◆ **Assignment**
Every line below that contains the word "functional" must be copied.

◆ **The data**
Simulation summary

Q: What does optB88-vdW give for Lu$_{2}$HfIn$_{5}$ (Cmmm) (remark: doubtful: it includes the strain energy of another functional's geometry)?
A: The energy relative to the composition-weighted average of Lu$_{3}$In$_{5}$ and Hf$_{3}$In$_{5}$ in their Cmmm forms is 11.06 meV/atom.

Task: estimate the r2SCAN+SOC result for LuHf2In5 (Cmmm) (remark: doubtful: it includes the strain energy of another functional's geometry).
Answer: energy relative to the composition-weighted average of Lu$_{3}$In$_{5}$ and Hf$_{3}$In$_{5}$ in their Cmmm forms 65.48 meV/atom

◆ **Answer below**
Q: What does optB88-vdW give for Lu$_{2}$HfIn$_{5}$ (Cmmm) (remark: doubtful: it includes the strain energy of another functional's geometry)?
Task: estimate the r2SCAN+SOC result for LuHf2In5 (Cmmm) (remark: doubtful: it includes the strain energy of another functional's geometry).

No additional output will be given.